> _Exercise objective_: Each line from the start of the records through the line containing "3. CuI (cuprous" is to be transcribed exactly, and no other line is to be included.

[Saved entries]
++++++++++++++++++++

Computed values

1. PtAuInBi in P-6m2: r²SCAN bulk modulus 99 GPa
2. HgCd<sub>3</sub>GeTe<sub>6</sub> in No. 9: HSE06 formation energy -0.3 eV/atom
3. CuI (cuprous iodide) in No. 129: HSE06 calculated least direct gap 2.85 eV; vs observed: CuI (F-43m): band gap = 3.0 eV (approximate)
4. Y<sub>2</sub>O<sub>2</sub>HF in No. 160, temperature: 300: Boltzmann equation in PET-MAD, on a structure that the potential relaxed and DFT didn't share of the lattice thermal conductivity that is tunnelling between modes at 300 K by the Boltzmann equation in a learned potential 2.31 %, share of the heat-carrying phonons' scattering that is by four-phonon collisions at 300 K by the Boltzmann equation in a learned potential 3.8 %, free path beyond which half of the heat is carried at 300 K by the Boltzmann equation in a learned potential 39.0 nm, lattice thermal conductivity along a at 300 K by the Boltzmann equation in a learned potential 11.33 W/(m K), lattice thermal conductivity along b at 300 K by the Boltzmann equation in a learned potential 11.33 W/(m K), lattice thermal conductivity along c at 300 K by the Boltzmann equation in a learned potential 10.86 W/(m K)
5. Cu2MgO4 in P2/m, temperature: 300: r²SCAN+U lattice thermal conductivity in its best direction at 300 K by the Boltzmann equation in r2SCAN+U 62.53 W/(m K), mean lattice thermal conductivity with one isotope of each element at 300 K by the Boltzmann equation in r2SCAN+U 27.33 W/(m K), share of the heat-carrying phonons' scattering that is by four-phonon collisions at 300 K by the Boltzmann equation in r2SCAN+U 8.0 %, free path beyond which half of the heat is carried at 300 K by the Boltzmann equation in r2SCAN+U 40.9 nm, lattice thermal conductivity along a at 300 K by the Boltzmann equation in r2SCAN+U 7.95 W/(m K), lattice thermal conductivity along b at 300 K by the Boltzmann equation in r2SCAN+U 62.53 W/(m K)
6. AgHg3Ti3NbO12 in R3: r²SCANh (remark: without LO-TO splitting) highest zone-center phonon frequency 811 cm-1
7. GePo in No. 198: HSE06 calculated band gap 0.6 eV
8. TaNbO<sub>5</sub> in No. 9: r²SCANh static dielectric constant 33
9. Ti<sub>5</sub>Sn<sub>3</sub>O in No. 193, spin-orbit: if heavy: the Boltzmann equation for a metal (r²SCAN, scaled by Ziman's formula, with PBEsol's spin-orbit correction) phonon-limited resistivity at 77 K by Ziman's formula in r2SCAN, with any correction for spin-orbit coupling 10.86 μΩ cm
10. Hf<sub>3</sub>Bi in No. 82, gap: HSE06: Meep, on r²SCAN mask's difference in best focus between two pitches 7.1 nm, contrast of the mask's dense lines 94.3 %
11. Zn2Pt3O8 in R3m: r²SCAN net magnetic moment 0.0 μB/atom
12. Li<sub>2</sub>BaY<sub>2</sub>Sc<sub>2</sub>Te<sub>6</sub> in No. 166: r²SCAN volume 28 Å³/atom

++++++++++++++++++++

> _Response to the exercise_:
Computed values

1. PtAuInBi in P-6m2: r²SCAN bulk modulus 99 GPa
2. HgCd<sub>3</sub>GeTe<sub>6</sub> in No. 9: HSE06 formation energy -0.3 eV/atom
3. CuI (cuprous iodide) in No. 129: HSE06 calculated least direct gap 2.85 eV; vs observed: CuI (F-43m): band gap = 3.0 eV (approximate)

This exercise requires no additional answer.